**Task directions:** From the records below, print exactly the lines starting at the one containing "Task: estimate the r2SCAN result for Ba2Ta2O7" and ending at the one containing "Answer: third-order anharmonic", ends included, and nothing else.

**Source data:**
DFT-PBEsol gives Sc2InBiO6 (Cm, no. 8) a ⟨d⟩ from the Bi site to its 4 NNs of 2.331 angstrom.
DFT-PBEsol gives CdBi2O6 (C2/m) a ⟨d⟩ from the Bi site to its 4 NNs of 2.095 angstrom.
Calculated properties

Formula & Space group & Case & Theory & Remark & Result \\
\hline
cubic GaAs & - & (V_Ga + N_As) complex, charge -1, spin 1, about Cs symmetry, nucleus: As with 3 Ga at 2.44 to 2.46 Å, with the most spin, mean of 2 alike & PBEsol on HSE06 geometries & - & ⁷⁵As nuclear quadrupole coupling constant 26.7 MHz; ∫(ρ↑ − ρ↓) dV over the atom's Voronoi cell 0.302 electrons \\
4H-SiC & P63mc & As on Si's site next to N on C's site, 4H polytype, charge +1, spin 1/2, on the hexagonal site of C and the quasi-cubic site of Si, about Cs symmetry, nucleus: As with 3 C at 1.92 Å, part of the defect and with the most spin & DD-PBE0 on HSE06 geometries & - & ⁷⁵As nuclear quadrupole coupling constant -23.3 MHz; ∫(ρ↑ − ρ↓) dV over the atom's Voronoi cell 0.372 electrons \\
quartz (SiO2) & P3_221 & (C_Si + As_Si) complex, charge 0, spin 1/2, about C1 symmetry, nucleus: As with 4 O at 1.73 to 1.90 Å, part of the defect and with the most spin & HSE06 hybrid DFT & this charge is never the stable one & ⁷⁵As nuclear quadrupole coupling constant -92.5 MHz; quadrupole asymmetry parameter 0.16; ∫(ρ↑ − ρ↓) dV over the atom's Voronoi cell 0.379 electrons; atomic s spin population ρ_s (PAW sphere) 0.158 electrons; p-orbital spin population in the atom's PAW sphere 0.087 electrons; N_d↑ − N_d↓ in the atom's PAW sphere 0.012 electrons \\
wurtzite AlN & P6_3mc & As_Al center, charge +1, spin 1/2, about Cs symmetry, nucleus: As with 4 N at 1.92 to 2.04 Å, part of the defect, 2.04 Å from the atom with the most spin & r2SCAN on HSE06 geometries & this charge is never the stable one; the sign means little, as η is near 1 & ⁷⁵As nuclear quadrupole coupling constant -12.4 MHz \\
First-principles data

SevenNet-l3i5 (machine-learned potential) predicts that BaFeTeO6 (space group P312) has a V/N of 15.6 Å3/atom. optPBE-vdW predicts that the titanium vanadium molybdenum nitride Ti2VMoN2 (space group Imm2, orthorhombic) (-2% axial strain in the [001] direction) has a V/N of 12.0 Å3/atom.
---
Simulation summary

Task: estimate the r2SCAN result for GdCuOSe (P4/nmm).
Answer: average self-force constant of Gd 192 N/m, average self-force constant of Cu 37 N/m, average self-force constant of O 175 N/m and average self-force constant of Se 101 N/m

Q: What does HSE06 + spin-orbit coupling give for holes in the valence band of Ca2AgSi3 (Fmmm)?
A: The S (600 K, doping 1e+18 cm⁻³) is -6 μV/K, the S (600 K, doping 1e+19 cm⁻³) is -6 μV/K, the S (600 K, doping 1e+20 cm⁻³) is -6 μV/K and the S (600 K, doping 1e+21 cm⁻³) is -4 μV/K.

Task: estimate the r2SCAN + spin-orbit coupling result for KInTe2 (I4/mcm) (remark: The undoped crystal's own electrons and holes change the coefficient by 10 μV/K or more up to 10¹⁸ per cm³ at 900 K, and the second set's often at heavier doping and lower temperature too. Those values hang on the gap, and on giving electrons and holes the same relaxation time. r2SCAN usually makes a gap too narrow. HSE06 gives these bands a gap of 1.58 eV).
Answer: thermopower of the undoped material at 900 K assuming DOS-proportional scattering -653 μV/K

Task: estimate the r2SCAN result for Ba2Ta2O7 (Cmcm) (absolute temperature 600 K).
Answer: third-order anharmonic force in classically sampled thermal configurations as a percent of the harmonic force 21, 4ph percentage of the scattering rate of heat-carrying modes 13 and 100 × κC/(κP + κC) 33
...
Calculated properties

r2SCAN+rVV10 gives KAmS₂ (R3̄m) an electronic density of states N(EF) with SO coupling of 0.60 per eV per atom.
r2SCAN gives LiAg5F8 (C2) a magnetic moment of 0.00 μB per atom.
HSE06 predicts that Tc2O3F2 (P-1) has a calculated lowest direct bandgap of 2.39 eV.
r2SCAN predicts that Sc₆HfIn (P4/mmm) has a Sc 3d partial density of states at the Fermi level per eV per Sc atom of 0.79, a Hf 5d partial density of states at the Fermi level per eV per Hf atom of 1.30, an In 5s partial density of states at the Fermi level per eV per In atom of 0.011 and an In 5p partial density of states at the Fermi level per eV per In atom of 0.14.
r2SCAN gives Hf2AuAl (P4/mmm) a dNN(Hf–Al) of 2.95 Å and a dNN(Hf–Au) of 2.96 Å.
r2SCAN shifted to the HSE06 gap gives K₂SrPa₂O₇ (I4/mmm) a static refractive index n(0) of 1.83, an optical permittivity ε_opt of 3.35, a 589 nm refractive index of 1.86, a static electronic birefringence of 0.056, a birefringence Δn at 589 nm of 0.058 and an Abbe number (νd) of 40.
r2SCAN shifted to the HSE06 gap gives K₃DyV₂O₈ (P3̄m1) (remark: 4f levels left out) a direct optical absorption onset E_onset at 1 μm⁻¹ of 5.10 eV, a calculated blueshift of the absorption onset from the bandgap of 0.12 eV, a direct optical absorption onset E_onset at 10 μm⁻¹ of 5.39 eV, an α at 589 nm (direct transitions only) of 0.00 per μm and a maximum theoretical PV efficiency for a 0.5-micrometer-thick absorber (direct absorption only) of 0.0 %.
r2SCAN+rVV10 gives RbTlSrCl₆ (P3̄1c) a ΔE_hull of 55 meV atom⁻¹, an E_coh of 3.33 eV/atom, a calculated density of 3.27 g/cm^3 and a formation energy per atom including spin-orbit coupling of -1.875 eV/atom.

**Solution to this problem:**
Task: estimate the r2SCAN result for Ba2Ta2O7 (Cmcm) (absolute temperature 600 K).
Answer: third-order anharmonic force in classically sampled thermal configurations as a percent of the harmonic force 21, 4ph percentage of the scattering rate of heat-carrying modes 13 and 100 × κC/(κP + κC) 33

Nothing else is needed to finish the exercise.